Exercise prompt: Search the records for the word "site" and copy each line in which it appears.

━━━━━━

{"compound": "monoclinic SnH7N3O3", "space_group": "P21/c", "method": "r2SCAN", "remark": "doubtful: it includes the strain energy of another functional's geometry", "formation energy [eV per atom]": -0.16}
{"compound": "monoclinic ordered Cd0.25Zn0.5Hg0.25Se0.75Te0.25", "space_group": "Cm", "system": "50% unlike-species pairs, Cm ordering", "method": "PBEsol", "formation energy [eV per atom]": -0.44}
{"compound": "hexagonal Ti6ZnBi2", "space_group": "P-62m", "method": "AM05", "remark": "doubtful: it includes the strain energy of another functional's geometry", "formation energy [eV per atom]": -0.18}
{"compound": "monoclinic Ca2NbN3", "space_group": "C2/c", "method": "PET-MAD-S 1.6 (machine-learned potential)", "formation energy [eV per atom]": -1.36}
{"compound": "trigonal In8N3As4P", "space_group": "P3m1", "method": "PBEsol", "formation energy [eV per atom]": 0.07}
{"compound": "Mg3WAu12", "space_group": "P4/mmm", "method": "LDA", "remark": "doubtful: it includes the strain energy of another functional's geometry", "formation energy [eV per atom]": -0.11}
{"compound": "orthorhombic YCuS2", "space_group": "Pnma", "method": "r2SCAN", "formation energy [eV per atom]": -1.63}
{"compound": "A15 Ta3Sn", "method": "HSE06", "formation energy [eV per atom]": -0.13}
{"compound": "orthorhombic LaSe5", "space_group": "Cmcm", "method": "rev-vdW-DF2", "formation energy [eV per atom]": -0.69}
{"compound": "CsCuSe", "space_group": "P63/mmc", "method": "PBEsol", "formation energy [eV per atom]": -0.65}
{"compound": "orthorhombic HfZr2N", "space_group": "Cmc21", "method": "r2SCAN", "formation energy [eV per atom]": -1.07}
{"compound": "Co7Ag", "space_group": "Fm-3m", "method": "BEEF-vdW", "formation energy [eV per atom]": 0.24}
{"compound": "tetragonal CrPt4CoP", "space_group": "P4/mmm", "method": "r2SCAN", "formation energy [eV per atom]": -0.34}
{"compound": "tetragonal Mg2ZrCu", "space_group": "P4/mmm", "method": "r2SCAN", "formation energy [eV per atom]": 0.01}
{"compound": "trigonal Gd2CN2O2", "space_group": "P-3m1", "method": "PBEsol", "formation energy [eV per atom]": -2.23}
{"compound": "tetragonal HgCu8", "space_group": "I4/mmm", "method": "PBEsol", "formation energy [eV per atom]": 0.05}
Computed values

When a nanosheet of WSSe [P3m1, trigonal] (4 layers) is calculated with r²SCAN+D3(BJ) (remark: doubtful), the work function Φ is 3.42 eV. When the (110) facet of NiCuAl2 [P4/mmm, tetragonal] (4.1 Å film) is calculated with PBE, the work function Φ is 4.68 eV. We ran PBE on the (010) facet of WPdSi [Pnma, orthorhombic] (5.5 Å film) and found that its work function Φ is 4.59 eV. When a (10-10)-oriented film of MnSb (about 10 Å thick, with P for the outermost Sb) is calculated with r2SCAN, the work function Φ is 4.72 eV. When the (010) facet of Pb2Si [Imm2, orthorhombic] (13.9 Å film) is calculated with LDA (remark: doubtful: the cells may differ in a second way, such as a distortion that only some of them made, so their differences needn't come from the stated change), the work function Φ is 3.90 eV. When the (010) facet of ordered Mg0.25Cd0.25Zn0.5O [Amm2, orthorhombic] (12.0 Å film) is calculated with revPBE, the work function Φ is 5.27 eV. When the (11-20) facet of GeSiCSn [P3m1, trigonal] (5.6 Å film) is calculated with PBE+D3(BJ), the work function Φ is 4.91 eV. We ran PBEsol on the (100) facet of ThCo2Si2 [I4/mmm, tetragonal] (4.0 Å film) and found that its work function Φ is 4.19 eV. We ran PBEsol on a sheet of TaNbTe2Se2 and found that its work function Φ is 5.29 eV. We ran PBEsol on the (110) facet of tetragonal MoGe2 (4.7 Å film) and found that its work function Φ is 4.51 eV. We ran PBE on the (110) facet of RhPt [P4/mmm, tetragonal] (5.8 Å film) and found that its work function Φ is 5.39 eV. We ran LDA on the (010) surface of ZrTiSi2 [P21/m] (3.7 Å film) and found that its work function Φ is 4.26 eV. When the (010) facet of TiIrO4 [Cmmm, orthorhombic] (6.5 Å film) is calculated with PBE, the work function Φ is 6.05 eV. When the (110) surface of AuCuCd2Pb2 [F222] (9.5 Å film) is calculated with PBE, the work function Φ is 3.91 eV. When the (101) surface of ThCr2Si2-type BaRh2As2 [I4/mmm] (11.5 Å film) is calculated with PBEsol, the work function Φ is 4.12 eV. When a nanosheet of CoSBr [Pmmn, orthorhombic] (1 layer) is calculated with vdW-DF-cx, the work function Φ is 5.50 eV.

{"compound": "tetragonal CuTaGe2", "space_group": "P4/nmm", "system": "neutral V_{Ge} (next to 4 Cu and 4 Ta), 32-atom supercell, elemental reference states", "method": "SG4", "remark": "doubtful: it includes the strain energy of another functional's geometry", "formation enthalpy [eV]": 2.17}
{"compound": "Mo3Ni2N", "space_group": "P4132", "system": "neutral Ni vacancy, 24-atom cell, from the pure elements", "method": "BEEF-vdW", "remark": "doubtful: it includes the strain energy of another functional's geometry", "formation enthalpy [eV]": 2.40}
{"compound": "ZrSn4S4Se6", "space_group": "P3m1", "system": "neutral Zr-on-Sn antisite (site 3 of 4), 45-atom cell, from the pure elements", "method": "mBEEF", "remark": "doubtful: it includes the strain energy of another functional's geometry", "formation enthalpy [eV]": -2.80}
{"compound": "orthorhombic Al4Pt2WTi", "space_group": "Pmm2", "system": "neutral V_{Al} (site 2 of 4), 32-atom supercell, elemental reference states", "method": "DFT (LDA)", "remark": "doubtful: it includes the strain energy of another functional's geometry", "formation enthalpy [eV]": 2.57}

━━━━━━

Reply to the task:
{"compound": "ZrSn4S4Se6", "space_group": "P3m1", "system": "neutral Zr-on-Sn antisite (site 3 of 4), 45-atom cell, from the pure elements", "method": "mBEEF", "remark": "doubtful: it includes the strain energy of another functional's geometry", "formation enthalpy [eV]": -2.80}
{"compound": "orthorhombic Al4Pt2WTi", "space_group": "Pmm2", "system": "neutral V_{Al} (site 2 of 4), 32-atom supercell, elemental reference states", "method": "DFT (LDA)", "remark": "doubtful: it includes the strain energy of another functional's geometry", "formation enthalpy [eV]": 2.57}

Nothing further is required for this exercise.